• [What to work on]
Find each line in the following listing that has the string "PBEsol", then state the count and nothing else.

• [Data provided]
----------------------------------------

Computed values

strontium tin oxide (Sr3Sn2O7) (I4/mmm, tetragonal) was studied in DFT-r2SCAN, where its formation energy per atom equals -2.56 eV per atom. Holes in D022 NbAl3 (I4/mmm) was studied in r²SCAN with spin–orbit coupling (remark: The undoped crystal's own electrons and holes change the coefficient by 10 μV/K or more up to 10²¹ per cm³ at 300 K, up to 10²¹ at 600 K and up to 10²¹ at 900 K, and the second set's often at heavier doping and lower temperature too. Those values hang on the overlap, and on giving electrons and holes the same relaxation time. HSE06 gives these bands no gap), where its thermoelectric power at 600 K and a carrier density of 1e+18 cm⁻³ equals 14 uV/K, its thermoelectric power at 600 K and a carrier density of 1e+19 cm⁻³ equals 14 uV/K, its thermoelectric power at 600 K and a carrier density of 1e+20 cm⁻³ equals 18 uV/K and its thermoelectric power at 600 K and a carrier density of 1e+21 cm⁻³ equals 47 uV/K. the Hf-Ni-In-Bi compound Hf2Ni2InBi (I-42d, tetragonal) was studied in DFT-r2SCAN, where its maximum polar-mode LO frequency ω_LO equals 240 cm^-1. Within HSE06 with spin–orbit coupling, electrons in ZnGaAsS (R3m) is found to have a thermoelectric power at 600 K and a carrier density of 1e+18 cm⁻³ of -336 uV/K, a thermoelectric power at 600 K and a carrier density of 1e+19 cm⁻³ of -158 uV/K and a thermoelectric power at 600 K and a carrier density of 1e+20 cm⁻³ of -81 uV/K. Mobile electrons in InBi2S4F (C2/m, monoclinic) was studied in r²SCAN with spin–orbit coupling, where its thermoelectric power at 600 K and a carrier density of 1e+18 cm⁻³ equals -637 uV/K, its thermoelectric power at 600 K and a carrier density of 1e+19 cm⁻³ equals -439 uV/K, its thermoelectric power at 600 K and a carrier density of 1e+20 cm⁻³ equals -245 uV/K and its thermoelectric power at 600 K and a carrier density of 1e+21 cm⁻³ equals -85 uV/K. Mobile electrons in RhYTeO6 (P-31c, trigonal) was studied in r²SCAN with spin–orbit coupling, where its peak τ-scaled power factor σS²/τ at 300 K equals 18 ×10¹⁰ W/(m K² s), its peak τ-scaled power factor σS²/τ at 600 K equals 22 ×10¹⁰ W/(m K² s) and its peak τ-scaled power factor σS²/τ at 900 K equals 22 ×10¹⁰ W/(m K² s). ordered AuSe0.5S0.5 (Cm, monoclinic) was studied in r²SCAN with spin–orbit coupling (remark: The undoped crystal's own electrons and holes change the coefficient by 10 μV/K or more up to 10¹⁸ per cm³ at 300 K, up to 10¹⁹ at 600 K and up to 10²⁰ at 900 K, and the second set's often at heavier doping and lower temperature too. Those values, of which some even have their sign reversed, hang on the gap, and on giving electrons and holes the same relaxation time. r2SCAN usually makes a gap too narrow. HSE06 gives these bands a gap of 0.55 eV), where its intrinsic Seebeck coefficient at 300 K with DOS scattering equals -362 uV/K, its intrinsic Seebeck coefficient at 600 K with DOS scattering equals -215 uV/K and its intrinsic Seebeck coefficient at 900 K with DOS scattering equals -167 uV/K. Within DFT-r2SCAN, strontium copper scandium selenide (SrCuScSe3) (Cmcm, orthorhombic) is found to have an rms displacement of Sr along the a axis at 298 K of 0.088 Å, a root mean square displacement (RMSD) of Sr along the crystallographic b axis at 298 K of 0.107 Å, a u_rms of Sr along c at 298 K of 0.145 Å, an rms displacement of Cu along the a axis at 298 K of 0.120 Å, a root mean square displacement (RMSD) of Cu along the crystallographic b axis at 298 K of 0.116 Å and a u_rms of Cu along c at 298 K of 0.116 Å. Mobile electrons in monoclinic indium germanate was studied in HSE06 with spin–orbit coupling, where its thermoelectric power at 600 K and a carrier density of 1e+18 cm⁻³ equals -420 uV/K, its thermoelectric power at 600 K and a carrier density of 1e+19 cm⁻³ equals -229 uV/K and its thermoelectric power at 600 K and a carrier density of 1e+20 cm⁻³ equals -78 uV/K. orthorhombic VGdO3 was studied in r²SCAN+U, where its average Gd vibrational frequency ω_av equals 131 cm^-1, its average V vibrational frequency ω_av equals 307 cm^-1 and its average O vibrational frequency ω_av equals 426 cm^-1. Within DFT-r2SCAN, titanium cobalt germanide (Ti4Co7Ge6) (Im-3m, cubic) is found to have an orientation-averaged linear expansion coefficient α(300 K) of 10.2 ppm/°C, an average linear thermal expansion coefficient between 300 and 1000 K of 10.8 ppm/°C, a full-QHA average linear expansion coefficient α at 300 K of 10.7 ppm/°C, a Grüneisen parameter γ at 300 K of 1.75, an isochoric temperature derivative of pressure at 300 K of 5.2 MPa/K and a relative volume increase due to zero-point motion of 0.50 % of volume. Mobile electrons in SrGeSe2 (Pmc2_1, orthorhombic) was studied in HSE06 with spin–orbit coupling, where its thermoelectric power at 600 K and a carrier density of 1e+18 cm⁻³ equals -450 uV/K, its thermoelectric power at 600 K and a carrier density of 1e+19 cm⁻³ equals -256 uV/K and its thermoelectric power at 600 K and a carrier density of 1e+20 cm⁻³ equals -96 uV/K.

----------------------------------------

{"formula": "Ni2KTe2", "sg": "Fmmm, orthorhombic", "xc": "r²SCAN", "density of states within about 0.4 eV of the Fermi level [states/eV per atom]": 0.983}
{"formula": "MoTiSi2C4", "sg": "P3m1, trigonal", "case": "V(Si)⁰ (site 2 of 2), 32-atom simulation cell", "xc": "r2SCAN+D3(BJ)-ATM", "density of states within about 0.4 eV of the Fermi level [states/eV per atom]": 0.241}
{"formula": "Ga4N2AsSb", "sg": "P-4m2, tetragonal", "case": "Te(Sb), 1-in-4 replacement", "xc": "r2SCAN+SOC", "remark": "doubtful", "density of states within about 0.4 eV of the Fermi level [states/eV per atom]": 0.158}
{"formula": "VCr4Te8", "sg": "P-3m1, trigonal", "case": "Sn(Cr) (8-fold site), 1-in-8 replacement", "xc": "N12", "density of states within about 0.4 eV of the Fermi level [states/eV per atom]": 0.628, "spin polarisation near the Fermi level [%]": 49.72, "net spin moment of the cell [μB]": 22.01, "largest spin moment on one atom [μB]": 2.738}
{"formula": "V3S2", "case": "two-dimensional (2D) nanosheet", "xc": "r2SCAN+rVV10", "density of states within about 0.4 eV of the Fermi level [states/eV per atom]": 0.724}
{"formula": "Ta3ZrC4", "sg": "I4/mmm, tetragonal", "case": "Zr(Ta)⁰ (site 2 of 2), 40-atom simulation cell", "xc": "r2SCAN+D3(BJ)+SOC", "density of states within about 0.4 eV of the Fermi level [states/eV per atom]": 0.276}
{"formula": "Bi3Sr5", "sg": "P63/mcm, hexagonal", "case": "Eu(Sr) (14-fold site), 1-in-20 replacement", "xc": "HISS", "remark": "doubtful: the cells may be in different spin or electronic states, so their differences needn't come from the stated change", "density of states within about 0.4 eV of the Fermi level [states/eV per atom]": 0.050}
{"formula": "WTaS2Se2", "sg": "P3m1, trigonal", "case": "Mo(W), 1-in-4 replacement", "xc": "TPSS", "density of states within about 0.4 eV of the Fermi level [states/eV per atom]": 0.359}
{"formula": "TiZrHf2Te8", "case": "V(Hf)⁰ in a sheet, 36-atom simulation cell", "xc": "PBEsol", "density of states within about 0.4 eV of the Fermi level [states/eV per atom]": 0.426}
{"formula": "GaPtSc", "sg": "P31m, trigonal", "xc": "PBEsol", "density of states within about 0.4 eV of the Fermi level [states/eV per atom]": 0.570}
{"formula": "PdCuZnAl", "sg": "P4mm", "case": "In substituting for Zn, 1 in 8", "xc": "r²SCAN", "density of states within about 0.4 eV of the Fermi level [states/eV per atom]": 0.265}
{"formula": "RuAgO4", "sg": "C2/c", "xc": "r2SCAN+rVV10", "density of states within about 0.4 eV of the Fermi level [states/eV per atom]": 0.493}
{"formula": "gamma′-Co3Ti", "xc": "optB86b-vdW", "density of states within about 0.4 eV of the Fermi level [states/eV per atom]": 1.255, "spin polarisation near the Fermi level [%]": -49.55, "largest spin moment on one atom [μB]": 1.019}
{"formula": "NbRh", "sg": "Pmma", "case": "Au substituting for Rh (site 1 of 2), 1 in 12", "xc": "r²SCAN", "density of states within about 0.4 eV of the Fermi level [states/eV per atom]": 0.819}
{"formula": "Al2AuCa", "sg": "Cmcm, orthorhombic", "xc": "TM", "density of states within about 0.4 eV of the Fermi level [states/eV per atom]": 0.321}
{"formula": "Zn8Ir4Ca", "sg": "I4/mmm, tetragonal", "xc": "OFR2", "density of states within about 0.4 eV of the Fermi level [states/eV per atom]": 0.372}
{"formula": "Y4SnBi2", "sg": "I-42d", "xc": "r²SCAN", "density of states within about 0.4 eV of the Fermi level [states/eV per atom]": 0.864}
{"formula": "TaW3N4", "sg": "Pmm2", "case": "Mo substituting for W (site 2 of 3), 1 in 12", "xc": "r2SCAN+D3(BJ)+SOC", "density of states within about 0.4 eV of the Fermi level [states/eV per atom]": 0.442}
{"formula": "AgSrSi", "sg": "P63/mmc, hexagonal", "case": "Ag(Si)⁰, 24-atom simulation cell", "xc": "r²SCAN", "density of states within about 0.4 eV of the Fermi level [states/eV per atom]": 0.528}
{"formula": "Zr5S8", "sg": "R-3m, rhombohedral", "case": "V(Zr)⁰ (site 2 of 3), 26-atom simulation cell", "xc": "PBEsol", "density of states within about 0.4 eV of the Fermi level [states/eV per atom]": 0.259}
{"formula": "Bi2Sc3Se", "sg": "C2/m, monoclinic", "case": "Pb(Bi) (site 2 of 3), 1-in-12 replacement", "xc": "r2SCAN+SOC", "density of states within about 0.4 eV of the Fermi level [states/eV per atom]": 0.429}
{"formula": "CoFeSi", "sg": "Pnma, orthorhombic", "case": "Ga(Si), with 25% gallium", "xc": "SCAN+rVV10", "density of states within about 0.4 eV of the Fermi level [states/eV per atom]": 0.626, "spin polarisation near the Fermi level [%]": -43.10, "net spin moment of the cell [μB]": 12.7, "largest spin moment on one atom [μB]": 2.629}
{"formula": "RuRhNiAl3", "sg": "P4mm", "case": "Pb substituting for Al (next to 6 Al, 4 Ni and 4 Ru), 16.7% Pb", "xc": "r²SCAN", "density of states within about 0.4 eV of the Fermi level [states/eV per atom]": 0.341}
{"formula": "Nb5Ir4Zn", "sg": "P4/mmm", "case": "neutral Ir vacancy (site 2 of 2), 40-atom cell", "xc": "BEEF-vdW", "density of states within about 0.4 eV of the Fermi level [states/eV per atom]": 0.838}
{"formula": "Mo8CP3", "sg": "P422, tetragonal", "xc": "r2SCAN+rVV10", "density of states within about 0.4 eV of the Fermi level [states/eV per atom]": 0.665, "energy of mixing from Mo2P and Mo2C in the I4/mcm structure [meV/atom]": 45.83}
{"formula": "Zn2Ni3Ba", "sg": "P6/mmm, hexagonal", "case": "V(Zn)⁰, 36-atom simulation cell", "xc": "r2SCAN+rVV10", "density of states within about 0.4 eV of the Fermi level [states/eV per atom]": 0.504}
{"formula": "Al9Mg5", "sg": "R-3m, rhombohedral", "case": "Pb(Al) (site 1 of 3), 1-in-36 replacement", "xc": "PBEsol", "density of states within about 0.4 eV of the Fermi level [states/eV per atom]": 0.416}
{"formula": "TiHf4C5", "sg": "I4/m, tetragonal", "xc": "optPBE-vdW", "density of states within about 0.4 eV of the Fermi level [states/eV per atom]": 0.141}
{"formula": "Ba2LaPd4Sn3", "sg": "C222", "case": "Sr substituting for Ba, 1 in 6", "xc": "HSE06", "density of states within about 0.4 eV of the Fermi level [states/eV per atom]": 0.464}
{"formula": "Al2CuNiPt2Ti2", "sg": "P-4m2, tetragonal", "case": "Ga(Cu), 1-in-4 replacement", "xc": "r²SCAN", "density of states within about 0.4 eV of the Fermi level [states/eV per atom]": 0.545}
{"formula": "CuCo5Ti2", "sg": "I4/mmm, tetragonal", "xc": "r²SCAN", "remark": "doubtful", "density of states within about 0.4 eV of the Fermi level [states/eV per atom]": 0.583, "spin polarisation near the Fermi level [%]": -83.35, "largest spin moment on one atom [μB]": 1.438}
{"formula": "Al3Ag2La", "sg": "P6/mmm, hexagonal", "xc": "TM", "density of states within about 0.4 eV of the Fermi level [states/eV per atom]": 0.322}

----------------------------------------

• [Task result]
4